*WHAT TO WORK ON:* Produce word for word the lines of the data below running from the one that has "- Au1 La1 N1" to the one that has "With ML-DFT (r2SCAN), we obtain for a (11-1)", inclusive, and no others.

*Stored items:*
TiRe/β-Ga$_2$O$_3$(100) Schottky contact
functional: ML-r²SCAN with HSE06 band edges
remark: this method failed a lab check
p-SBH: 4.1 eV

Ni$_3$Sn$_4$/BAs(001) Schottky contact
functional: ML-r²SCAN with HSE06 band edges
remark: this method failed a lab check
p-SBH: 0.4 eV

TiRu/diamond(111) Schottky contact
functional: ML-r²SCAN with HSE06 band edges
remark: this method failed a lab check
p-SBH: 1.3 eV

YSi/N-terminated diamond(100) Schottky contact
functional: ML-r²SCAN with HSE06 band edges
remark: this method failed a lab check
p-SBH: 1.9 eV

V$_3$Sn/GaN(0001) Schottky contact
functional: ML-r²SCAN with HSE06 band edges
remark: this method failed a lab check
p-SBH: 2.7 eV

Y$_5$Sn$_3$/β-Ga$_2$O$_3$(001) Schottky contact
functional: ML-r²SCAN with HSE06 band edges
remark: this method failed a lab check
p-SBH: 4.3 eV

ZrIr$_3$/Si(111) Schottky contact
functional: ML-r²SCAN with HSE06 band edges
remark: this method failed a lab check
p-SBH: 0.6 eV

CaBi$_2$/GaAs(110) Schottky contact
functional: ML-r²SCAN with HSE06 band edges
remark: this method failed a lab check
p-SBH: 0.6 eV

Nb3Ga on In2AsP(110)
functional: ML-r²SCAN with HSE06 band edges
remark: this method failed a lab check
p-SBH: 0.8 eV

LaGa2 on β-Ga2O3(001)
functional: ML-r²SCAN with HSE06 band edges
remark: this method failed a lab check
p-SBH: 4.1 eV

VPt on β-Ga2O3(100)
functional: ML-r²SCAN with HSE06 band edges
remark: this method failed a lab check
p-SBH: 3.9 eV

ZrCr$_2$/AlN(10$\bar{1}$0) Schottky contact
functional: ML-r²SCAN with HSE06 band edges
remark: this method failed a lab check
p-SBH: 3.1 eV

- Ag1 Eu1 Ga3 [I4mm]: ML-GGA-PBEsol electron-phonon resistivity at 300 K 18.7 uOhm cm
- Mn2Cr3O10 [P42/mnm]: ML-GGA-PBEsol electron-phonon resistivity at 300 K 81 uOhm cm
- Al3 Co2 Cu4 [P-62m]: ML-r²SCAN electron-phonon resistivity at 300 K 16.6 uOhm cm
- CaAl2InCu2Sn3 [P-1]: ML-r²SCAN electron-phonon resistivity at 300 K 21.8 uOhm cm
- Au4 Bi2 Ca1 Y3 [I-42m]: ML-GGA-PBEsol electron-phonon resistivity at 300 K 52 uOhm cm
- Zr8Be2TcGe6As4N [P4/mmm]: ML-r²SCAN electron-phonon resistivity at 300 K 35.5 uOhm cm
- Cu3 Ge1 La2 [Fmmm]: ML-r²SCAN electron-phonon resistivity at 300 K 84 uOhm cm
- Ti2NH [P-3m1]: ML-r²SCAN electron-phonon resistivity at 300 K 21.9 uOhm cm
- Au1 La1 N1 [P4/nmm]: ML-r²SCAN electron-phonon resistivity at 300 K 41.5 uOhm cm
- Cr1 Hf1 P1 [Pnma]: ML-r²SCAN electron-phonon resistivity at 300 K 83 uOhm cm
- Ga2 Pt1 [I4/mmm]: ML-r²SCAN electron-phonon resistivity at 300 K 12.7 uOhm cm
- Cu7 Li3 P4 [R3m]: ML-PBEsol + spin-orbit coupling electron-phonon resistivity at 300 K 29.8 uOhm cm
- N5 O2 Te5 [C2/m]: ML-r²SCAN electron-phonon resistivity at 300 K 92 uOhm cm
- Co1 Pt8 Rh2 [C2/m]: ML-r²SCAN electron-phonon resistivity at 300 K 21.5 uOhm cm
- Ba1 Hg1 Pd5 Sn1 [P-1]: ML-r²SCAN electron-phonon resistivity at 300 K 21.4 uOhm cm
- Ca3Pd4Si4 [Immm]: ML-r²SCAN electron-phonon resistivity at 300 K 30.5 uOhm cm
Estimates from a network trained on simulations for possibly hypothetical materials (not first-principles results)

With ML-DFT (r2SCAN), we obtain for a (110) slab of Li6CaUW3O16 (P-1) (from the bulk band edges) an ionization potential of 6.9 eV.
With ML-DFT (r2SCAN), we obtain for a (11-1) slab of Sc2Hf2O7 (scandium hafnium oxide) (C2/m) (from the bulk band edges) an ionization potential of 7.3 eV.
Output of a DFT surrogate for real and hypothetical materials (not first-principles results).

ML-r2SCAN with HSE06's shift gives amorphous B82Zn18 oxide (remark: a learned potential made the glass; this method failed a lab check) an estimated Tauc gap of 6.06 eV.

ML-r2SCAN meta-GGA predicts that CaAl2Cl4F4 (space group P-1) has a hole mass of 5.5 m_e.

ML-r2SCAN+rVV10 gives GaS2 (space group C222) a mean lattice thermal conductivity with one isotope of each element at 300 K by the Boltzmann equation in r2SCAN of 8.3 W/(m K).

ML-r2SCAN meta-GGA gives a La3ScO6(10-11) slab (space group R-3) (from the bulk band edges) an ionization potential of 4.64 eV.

*EXERCISE ANSWER:*
- Au1 La1 N1 [P4/nmm]: ML-r²SCAN electron-phonon resistivity at 300 K 41.5 uOhm cm
- Cr1 Hf1 P1 [Pnma]: ML-r²SCAN electron-phonon resistivity at 300 K 83 uOhm cm
- Ga2 Pt1 [I4/mmm]: ML-r²SCAN electron-phonon resistivity at 300 K 12.7 uOhm cm
- Cu7 Li3 P4 [R3m]: ML-PBEsol + spin-orbit coupling electron-phonon resistivity at 300 K 29.8 uOhm cm
- N5 O2 Te5 [C2/m]: ML-r²SCAN electron-phonon resistivity at 300 K 92 uOhm cm
- Co1 Pt8 Rh2 [C2/m]: ML-r²SCAN electron-phonon resistivity at 300 K 21.5 uOhm cm
- Ba1 Hg1 Pd5 Sn1 [P-1]: ML-r²SCAN electron-phonon resistivity at 300 K 21.4 uOhm cm
- Ca3Pd4Si4 [Immm]: ML-r²SCAN electron-phonon resistivity at 300 K 30.5 uOhm cm
Estimates from a network trained on simulations for possibly hypothetical materials (not first-principles results)

With ML-DFT (r2SCAN), we obtain for a (110) slab of Li6CaUW3O16 (P-1) (from the bulk band edges) an ionization potential of 6.9 eV.
With ML-DFT (r2SCAN), we obtain for a (11-1) slab of Sc2Hf2O7 (scandium hafnium oxide) (C2/m) (from the bulk band edges) an ionization potential of 7.3 eV.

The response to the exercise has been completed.